◆ WORK TASK: Using the data below, return the stretch from the line that contains "1.25 J/m2 |" through the line that contains "3.12 J/m2 |", both included, exactly as it stands and nothing beyond it.

◆ DATA FOR REVIEW:
=======

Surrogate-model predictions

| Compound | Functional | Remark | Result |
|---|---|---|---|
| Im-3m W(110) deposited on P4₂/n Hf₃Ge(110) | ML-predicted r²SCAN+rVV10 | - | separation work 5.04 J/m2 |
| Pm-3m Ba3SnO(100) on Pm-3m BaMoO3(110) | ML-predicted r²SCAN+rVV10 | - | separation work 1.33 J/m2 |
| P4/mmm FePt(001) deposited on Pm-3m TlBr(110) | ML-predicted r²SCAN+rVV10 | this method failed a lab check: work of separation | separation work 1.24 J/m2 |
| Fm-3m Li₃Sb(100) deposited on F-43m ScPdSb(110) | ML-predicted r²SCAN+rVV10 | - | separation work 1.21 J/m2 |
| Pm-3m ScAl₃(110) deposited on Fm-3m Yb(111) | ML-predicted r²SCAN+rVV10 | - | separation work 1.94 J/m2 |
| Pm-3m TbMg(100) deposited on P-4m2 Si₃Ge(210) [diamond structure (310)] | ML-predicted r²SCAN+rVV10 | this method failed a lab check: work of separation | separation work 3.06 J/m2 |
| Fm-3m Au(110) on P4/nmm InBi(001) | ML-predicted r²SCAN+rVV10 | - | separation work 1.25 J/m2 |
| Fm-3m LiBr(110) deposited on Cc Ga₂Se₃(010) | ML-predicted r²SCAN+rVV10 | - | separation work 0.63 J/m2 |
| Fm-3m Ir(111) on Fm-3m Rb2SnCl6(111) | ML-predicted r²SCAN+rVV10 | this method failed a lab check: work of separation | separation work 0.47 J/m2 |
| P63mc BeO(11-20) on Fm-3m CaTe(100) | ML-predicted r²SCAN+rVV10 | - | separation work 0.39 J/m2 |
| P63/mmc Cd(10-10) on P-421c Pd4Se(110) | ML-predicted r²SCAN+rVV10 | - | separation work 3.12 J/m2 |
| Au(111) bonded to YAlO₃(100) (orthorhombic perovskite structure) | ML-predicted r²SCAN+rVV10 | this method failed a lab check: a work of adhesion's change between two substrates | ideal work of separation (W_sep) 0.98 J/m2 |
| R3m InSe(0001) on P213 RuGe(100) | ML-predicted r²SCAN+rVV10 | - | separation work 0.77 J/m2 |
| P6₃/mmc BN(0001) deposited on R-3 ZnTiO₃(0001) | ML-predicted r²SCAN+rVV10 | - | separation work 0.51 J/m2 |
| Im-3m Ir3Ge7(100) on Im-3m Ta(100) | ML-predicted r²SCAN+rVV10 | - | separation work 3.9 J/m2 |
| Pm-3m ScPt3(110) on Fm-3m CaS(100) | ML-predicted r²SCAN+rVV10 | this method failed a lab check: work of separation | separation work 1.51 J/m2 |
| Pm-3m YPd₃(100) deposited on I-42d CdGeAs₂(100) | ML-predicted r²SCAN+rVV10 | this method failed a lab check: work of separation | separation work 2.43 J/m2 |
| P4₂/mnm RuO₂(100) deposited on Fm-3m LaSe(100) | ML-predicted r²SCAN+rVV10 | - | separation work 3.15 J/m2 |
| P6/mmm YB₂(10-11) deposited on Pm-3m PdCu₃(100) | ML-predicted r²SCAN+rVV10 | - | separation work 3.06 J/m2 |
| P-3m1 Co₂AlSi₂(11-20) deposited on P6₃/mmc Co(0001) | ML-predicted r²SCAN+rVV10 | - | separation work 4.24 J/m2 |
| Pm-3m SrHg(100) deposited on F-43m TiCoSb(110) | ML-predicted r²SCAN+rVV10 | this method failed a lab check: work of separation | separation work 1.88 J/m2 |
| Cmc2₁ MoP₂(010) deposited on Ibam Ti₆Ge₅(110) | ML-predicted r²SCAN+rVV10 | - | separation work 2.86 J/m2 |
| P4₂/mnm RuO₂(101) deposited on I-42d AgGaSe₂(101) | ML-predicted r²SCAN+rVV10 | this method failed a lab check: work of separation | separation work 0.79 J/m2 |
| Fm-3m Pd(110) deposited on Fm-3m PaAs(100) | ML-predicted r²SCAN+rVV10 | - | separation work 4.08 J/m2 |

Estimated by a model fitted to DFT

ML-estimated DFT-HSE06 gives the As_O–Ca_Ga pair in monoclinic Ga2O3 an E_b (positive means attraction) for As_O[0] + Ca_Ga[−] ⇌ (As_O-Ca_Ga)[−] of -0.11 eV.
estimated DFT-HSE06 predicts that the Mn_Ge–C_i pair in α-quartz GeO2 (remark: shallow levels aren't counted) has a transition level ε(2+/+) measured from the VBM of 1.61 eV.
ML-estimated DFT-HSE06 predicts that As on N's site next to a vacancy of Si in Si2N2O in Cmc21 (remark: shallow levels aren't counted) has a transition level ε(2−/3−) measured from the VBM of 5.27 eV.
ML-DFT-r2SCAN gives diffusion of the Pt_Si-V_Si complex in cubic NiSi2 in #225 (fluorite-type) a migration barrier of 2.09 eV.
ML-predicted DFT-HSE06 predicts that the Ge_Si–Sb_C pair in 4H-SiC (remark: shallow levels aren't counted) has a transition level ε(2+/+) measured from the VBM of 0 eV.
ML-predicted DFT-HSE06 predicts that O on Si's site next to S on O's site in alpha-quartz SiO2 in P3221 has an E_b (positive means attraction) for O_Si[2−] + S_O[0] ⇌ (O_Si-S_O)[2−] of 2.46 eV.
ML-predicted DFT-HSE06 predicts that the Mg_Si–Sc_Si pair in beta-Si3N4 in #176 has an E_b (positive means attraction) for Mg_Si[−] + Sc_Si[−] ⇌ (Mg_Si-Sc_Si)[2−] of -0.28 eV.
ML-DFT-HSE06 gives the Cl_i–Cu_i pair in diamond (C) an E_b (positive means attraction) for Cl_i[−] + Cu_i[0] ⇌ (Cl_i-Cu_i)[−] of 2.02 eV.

=======

◆ WRITTEN SOLUTION:
| Fm-3m Au(110) on P4/nmm InBi(001) | ML-predicted r²SCAN+rVV10 | - | separation work 1.25 J/m2 |
| Fm-3m LiBr(110) deposited on Cc Ga₂Se₃(010) | ML-predicted r²SCAN+rVV10 | - | separation work 0.63 J/m2 |
| Fm-3m Ir(111) on Fm-3m Rb2SnCl6(111) | ML-predicted r²SCAN+rVV10 | this method failed a lab check: work of separation | separation work 0.47 J/m2 |
| P63mc BeO(11-20) on Fm-3m CaTe(100) | ML-predicted r²SCAN+rVV10 | - | separation work 0.39 J/m2 |
| P63/mmc Cd(10-10) on P-421c Pd4Se(110) | ML-predicted r²SCAN+rVV10 | - | separation work 3.12 J/m2 |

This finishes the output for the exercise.